THE TASK
Once you reach the line containing "reaction NH3* +" in the data below, restate each line word for word up to and including the one containing "the Sn site".

SUPPLIED MATERIAL
- - - -

{"compound": "(101) surface of α-cristobalite SiO2 with a single-silanol density of 4.9 nm⁻²", "system": "O atom (in Cl3HfMgO; bonded to Hf and Mg) of the adsorbed product of the step Mg-O-H* + HfCl4 → Mg-O-HfCl3* + HCl (earlier: MgCp2 binds at O-H and loses Cp as CpH, then H2O replaces the grafted group's Cp with OH, releasing CpH), coverage = 0.61/nm2", "method": "PBEsol ΔSCF on r2SCAN+rVV10 geometries", "remark": "not checked against measurements; the product may have lower forms", "core-level O 1s binding-energy shift (relative to O bonded to 2 H in gaseous H2O) [eV]": -3.84}
{"compound": "clean NiO(100) surface", "system": "etch step *OH + *OH → *O + H2O(g) (H2O forming from OH and a neighbouring OH; once the site has reacted with 2 HCl), 1.38 nm² supercell", "method": "rev-vdW-DF2//r2SCAN+rVV10", "remark": "not checked against measurements; no Hubbard U", "desorption energy of the gaseous product [eV]": -0.04}
{"compound": "O segregated to the coincidence interface between Mo(110) and Si-terminated 3C-SiC(111)", "system": "preferred interstitial site, one solute in every 0.84 nm², 6:5 surface cells coincident, 19.5° twist, SiC lattice strained by 2.3% and 0.2%", "method": "r²SCAN", "remark": "not checked against measurements; an idealized interface, with no sites tried inside the SiC", "segregation energy from an interstitial site in bulk Mo (negative if bound) [eV]": -2.41}
{"compound": "adsorbed CH3C on Co/Si-terminated CoSi(100)", "method": "RPBE//rev-vdW-DF2", "remark": "the same calculation in rev-vdW-DF2 missed its lab check", "formation energy (against CH4(g) and H2(g)) [eV]": 2.60}
{"compound": "Mo (molybdenum)", "space_group": "Im-3m, No. 229", "system": "Bi_Mo at the 1/2⟨111⟩ screw dislocation, slip vector 1/2⟨111⟩, line sense along ⟨111⟩, one defect per 8.1 Å of dislocation length", "method": "RPBE on PBEsol geometries", "remark": "the same calculation in r2SCAN missed its lab check in other metals", "binding energy to the dislocation (positive if they attract) [eV]": 0.84}
{"compound": "GaEt3 adsorbed on bare W(110)", "system": "molecular adsorbate, areal density 0.88 nm⁻²", "method": "rev-vdW-DF2", "remark": "at best metastable, as a reacted form is lower in r2SCAN+rVV10", "shortest bond from adsorbate Ga to surface W [Å]": 2.71}
{"compound": "hydroxylated (001)-oriented monoclinic HfO2 surface with 7.6 × 10¹⁴ bridging OH/cm²", "system": "band of the antisymmetric Hf-O stretch of O bonded to three Hf (mixed with the bend of OH bonded to three Hf; skeletal bend at Hf bonded to three Cl and three O; the 2nd highest in wavenumber of 3 such; one mode per cell) at the reacting site after the step O-H* + HfCl4 → O-HfCl3* + HCl, 1.1 nm² surface cell", "method": "r2SCAN+rVV10", "remark": "the product may have lower forms", "mean length of the stretching bonds [Å]": 2.043, "Cartesian force constant between the bond's two atoms (along the bond) [eV/Å²]": 9.8}
{"compound": "InGaZnO4 with an amorphous structure", "system": "reaction Ga-O + HF → Ga-F + H-O of one molecule with one Ga-O bond, at a representative 1.9 Å Ga–O bond, attacked Ga coordinated by 5 O, leaving O by 1 Ga and 3 In at 95°, 97° and 134° to the bond", "method": "r2SCAN+rVV10", "remark": "this method missed its lab check on reaction energies; a learned potential made the glass; other bonds change too; the search is unsure in glasses with a metal; the molecule falls apart with no barrier; the attacked bond doesn't fully break", "free energy of reaction (each gas at 1 bar, 25 °C) [eV]": 0.35, "free energy of reaction (each gas at 1 bar, 400 °C) [eV]": 0.93, "free energy of reaction (each gas at 1 bar, 900 °C) [eV]": 1.68}
{"compound": "Al on the Si site at the Si-terminated CoSi2(111)/Si-terminated 3C-SiC(111) coincidence interface", "system": "1 solute per 1.10 nm², 9:13 surface unit cell match, twist angle 13.9°, SiC strain 1.5% and 1.5%", "method": "r²SCAN", "remark": "not checked against measurements; an idealized interface, with no sites tried inside the SiC", "segregation energy from a substitutional site in bulk CoSi2 (negative if bound) (most stable site) [eV]": -0.37}
{"compound": "surface reaction NH3* + I* → NH2* + HI* on the Si-terminated CoSi2(111) surface", "method": "r2SCAN+rVV10//rev-vdW-DF2", "remark": "the same calculation in rev-vdW-DF2 missed its lab check", "activation barrier from the separately adsorbed reactants [eV]": 1.71}
{"compound": "surface reaction CoH(ads) → Co(ads) + H(ads) on Co(0001)", "method": "r2SCAN+rVV10//rev-vdW-DF2", "remark": "the same calculation in rev-vdW-DF2 missed its lab check; the saddle is mainly another motion than the bond's breaking", "activation barrier from the adsorbed reactant [eV]": 0.11}
{"compound": "an isolated pair of neutral Ne and V atoms", "system": "lowest electronic state found, relative to the separate atoms", "method": "scalar-relativistic LDA", "remark": "not checked against measurements", "interaction energy (0.125 Å apart) [eV]": 11289.7, "interaction energy (0.15 Å apart) [eV]": 8206.8, "interaction energy (0.2 Å apart) [eV]": 4696.0, "interaction energy (0.25 Å apart) [eV]": 2922.3, "interaction energy (0.3 Å apart) [eV]": 1954.5, "interaction energy (0.35 Å apart) [eV]": 1381.8}
{"compound": "atomic F adlayer on Al-terminated RuAl(100)", "system": "supercell area of 1.07 nm²", "method": "rev-vdW-DF2", "work function (16.7 per nm²) [eV]": 6.17, "mean Bader charge per adsorbate (16.7 per nm²) [e]": -0.90}
{"compound": "Hf0.5Zr0.5O2:Gd (Pca2₁, 6.25% cation-site substitution, 1.56% of O sites vacant for charge balance)", "system": "Hf15Zr15Gd2O63 SQS (one configuration), (111) film strained biaxially by -1%, collective polarization reversal, anions crossing the cation planes, Pbcm-mediated", "method": "r2SCAN+rVV10", "remark": "4f levels left out", "volume per cation site (at the transition state) [Å³]": 33.05, "calculated band gap (at the transition state) [eV]": 3.88}
{"compound": "substitutional Be on the Sn site in freestanding 1T-SnS2 monolayer", "method": "r2SCAN+rVV10", "remark": "not checked against measurements", "formation energy when neutral (from hcp Be and α-Sn) [eV]": 1.21}
{"compound": "gaseous CrO2Me2⁻", "system": "doublet, anion of: dimethyldioxochromium", "method": "ωB97X-D3(BJ)", "Hirshfeld charge on the Cr atom [e]": 0.53, "Hirshfeld charge on each O atom [e]": -0.49, "Hirshfeld charge on each methyl ligand [e]": -0.28, "Hirshfeld spin population on the Cr atom": 1.05, "Hirshfeld spin population on each O atom": -0.04, "Hirshfeld spin population on each methyl ligand": 0.01}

- - - -

TASK OUTPUT
{"compound": "surface reaction NH3* + I* → NH2* + HI* on the Si-terminated CoSi2(111) surface", "method": "r2SCAN+rVV10//rev-vdW-DF2", "remark": "the same calculation in rev-vdW-DF2 missed its lab check", "activation barrier from the separately adsorbed reactants [eV]": 1.71}
{"compound": "surface reaction CoH(ads) → Co(ads) + H(ads) on Co(0001)", "method": "r2SCAN+rVV10//rev-vdW-DF2", "remark": "the same calculation in rev-vdW-DF2 missed its lab check; the saddle is mainly another motion than the bond's breaking", "activation barrier from the adsorbed reactant [eV]": 0.11}
{"compound": "an isolated pair of neutral Ne and V atoms", "system": "lowest electronic state found, relative to the separate atoms", "method": "scalar-relativistic LDA", "remark": "not checked against measurements", "interaction energy (0.125 Å apart) [eV]": 11289.7, "interaction energy (0.15 Å apart) [eV]": 8206.8, "interaction energy (0.2 Å apart) [eV]": 4696.0, "interaction energy (0.25 Å apart) [eV]": 2922.3, "interaction energy (0.3 Å apart) [eV]": 1954.5, "interaction energy (0.35 Å apart) [eV]": 1381.8}
{"compound": "atomic F adlayer on Al-terminated RuAl(100)", "system": "supercell area of 1.07 nm²", "method": "rev-vdW-DF2", "work function (16.7 per nm²) [eV]": 6.17, "mean Bader charge per adsorbate (16.7 per nm²) [e]": -0.90}
{"compound": "Hf0.5Zr0.5O2:Gd (Pca2₁, 6.25% cation-site substitution, 1.56% of O sites vacant for charge balance)", "system": "Hf15Zr15Gd2O63 SQS (one configuration), (111) film strained biaxially by -1%, collective polarization reversal, anions crossing the cation planes, Pbcm-mediated", "method": "r2SCAN+rVV10", "remark": "4f levels left out", "volume per cation site (at the transition state) [Å³]": 33.05, "calculated band gap (at the transition state) [eV]": 3.88}
{"compound": "substitutional Be on the Sn site in freestanding 1T-SnS2 monolayer", "method": "r2SCAN+rVV10", "remark": "not checked against measurements", "formation energy when neutral (from hcp Be and α-Sn) [eV]": 1.21}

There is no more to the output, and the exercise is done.